* [WHAT THE TASK REQUIRES]: In the listing below, find each line that holds "complex" and list it.
═════ RECORDS SUPPLIED ═════
DD-RSH-CAM gives a Mg_Dy center in Dy1 P1 S4 (I41/acd) (on the 8a site, fractional coordinates 0, 0.25, 0.38) (remark: 4f levels left out) a (+/−) transition level above the valence band of 0.92 eV and a (+/−) transition level below the conduction band of 2.79 eV.
r2SCAN+rVV10 with HSE06 band edges gives a Be_i center in Be1 Te2 Zn1 (Pmn21) a (2+/+) double donor level above the valence band of 1.30 eV, a (2+/+) double donor level below the conduction band of 1.33 eV, a (+/0) donor level above the valence band of 1.41 eV, a (+/0) donor level below the conduction band of 1.21 eV, a (0/−) acceptor level above the valence band of 2.08 eV and a (0/−) acceptor level below the conduction band of 0.55 eV.
HSE06 hybrid DFT predicts that O vacancy in monoclinic ZrO2 (P21/c) (site 4e at 0.43 0.17 0.66) (remark: further charges may be stable) has a (2+/+) double donor level above the valence band of 3.72 eV, a (2+/+) double donor level below the conduction band of 1.53 eV, a (+/0) donor level above the valence band of 4.14 eV and a (+/0) donor level below the conduction band of 1.12 eV.
HSE06 hybrid DFT gives the (V_Al + Ga_Al) complex in θ-alumina (C2/m) (remark: Ga_Al–v_Al(-3) may not be converged) a (2−/3−) triple acceptor level above the valence band of 2.41 eV and a (2−/3−) triple acceptor level below the conduction band of 4.15 eV.
HSE06 hybrid DFT predicts that F on Se's site in CdZnSe2 (I-42d) (remark: further charges may be stable) has a (+/−) transition level above the valence band of 1.78 eV and a (+/−) transition level below the conduction band of 0.12 eV.
HSE06 hybrid DFT predicts that a S_Sb center in Rb1 S2 Sb1 (P-1) (2i site at (0.31, 0.42, 0.85)) has a (+/−) transition level above the valence band of 1.03 eV and a (+/−) transition level below the conduction band of 1.66 eV.
r2SCAN with HSE06 band edges gives a V_Na center in K1 Na1 S1 (Pnma) (remark: further charges may be stable) a (0/−) acceptor level above the valence band of 1.01 eV and a (0/−) acceptor level below the conduction band of 2.61 eV.
r2SCAN with HSE06 band edges predicts that a cobalt substitutional on erbium in KErO2 (R-3m) (remark: further charges may be stable; 4f levels left out) has a (3+/2+) triple donor level above the valence band of 0.08 eV, a (3+/2+) triple donor level below the conduction band of 5.56 eV, a (2+/+) double donor level above the valence band of 0.80 eV, a (2+/+) double donor level below the conduction band of 4.83 eV, a (+/0) donor level above the valence band of 1.33 eV and a (+/0) donor level below the conduction band of 4.31 eV.
r2SCAN with HSE06 band edges gives a Li_i center in H3 N1 O6 Sr2 (P-62m) a (+/0) donor level above the valence band of 2.81 eV and a (+/0) donor level below the conduction band of 1.93 eV.
PBE0 predicts that the (V_Si + V_N) complex in disilicon dinitride oxide (Cmc21) (remark: v_N–v_Si can rearrange into a lower defect) has a (2+/+) double donor level above the valence band of 0.79 eV and a (+/0) donor level above the valence band of 1.34 eV.
HSE06 hybrid DFT gives a N_O center in Ge1 O6 Se2 (Pa-3) a (3+/2+) triple donor level above the valence band of 0.74 eV, a (3+/2+) triple donor level below the conduction band of 4.35 eV, a (0/−) acceptor level above the valence band of 2.57 eV and a (0/−) acceptor level below the conduction band of 2.53 eV.
HSE06 hybrid DFT gives a V_Cu center in chalcopyrite copper aluminum disulfide (I-42d) a (0/−) acceptor level above the valence band of 0.21 eV and a (0/−) acceptor level below the conduction band of 2.95 eV.
HSE06 hybrid DFT gives an O_i center in Al4 Ba3 O9 (P-1) (remark: further charges may be stable) a (0/2−) transition level above the valence band of 2.71 eV and a (0/2−) transition level below the conduction band of 2.71 eV.
DD-RSH-CAM gives Si on Ga's site in Cu3Ga3Te4Se2 (C2) (site 4c at 0.12 1.0 0.86) a (+/0) donor level above the valence band of 1.45 eV, a (+/0) donor level below the conduction band of 0.21 eV, a (0/−) acceptor level above the valence band of 1.55 eV and a (0/−) acceptor level below the conduction band of 0.11 eV.
r2SCAN+rVV10 with HSE06 band edges gives Sb vacancy in Ga4Sb3As (I-42m) (site 4d at 0 0.5 0.25) a (+/−) transition level above the valence band of 0.20 eV and a (+/−) transition level below the conduction band of 0.67 eV.
HSE06 hybrid DFT gives the (V_Sc + Mg_Sc) complex in cubic scandium oxide (Ia-3) a (0/−) acceptor level above the valence band of 1.39 eV and a (0/−) acceptor level below the conduction band of 4.30 eV.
═════
* [RESPONSE TO THE TASK]:
HSE06 hybrid DFT gives the (V_Al + Ga_Al) complex in θ-alumina (C2/m) (remark: Ga_Al–v_Al(-3) may not be converged) a (2−/3−) triple acceptor level above the valence band of 2.41 eV and a (2−/3−) triple acceptor level below the conduction band of 4.15 eV.
PBE0 predicts that the (V_Si + V_N) complex in disilicon dinitride oxide (Cmc21) (remark: v_N–v_Si can rearrange into a lower defect) has a (2+/+) double donor level above the valence band of 0.79 eV and a (+/0) donor level above the valence band of 1.34 eV.
HSE06 hybrid DFT gives the (V_Sc + Mg_Sc) complex in cubic scandium oxide (Ia-3) a (0/−) acceptor level above the valence band of 1.39 eV and a (0/−) acceptor level below the conduction band of 4.30 eV.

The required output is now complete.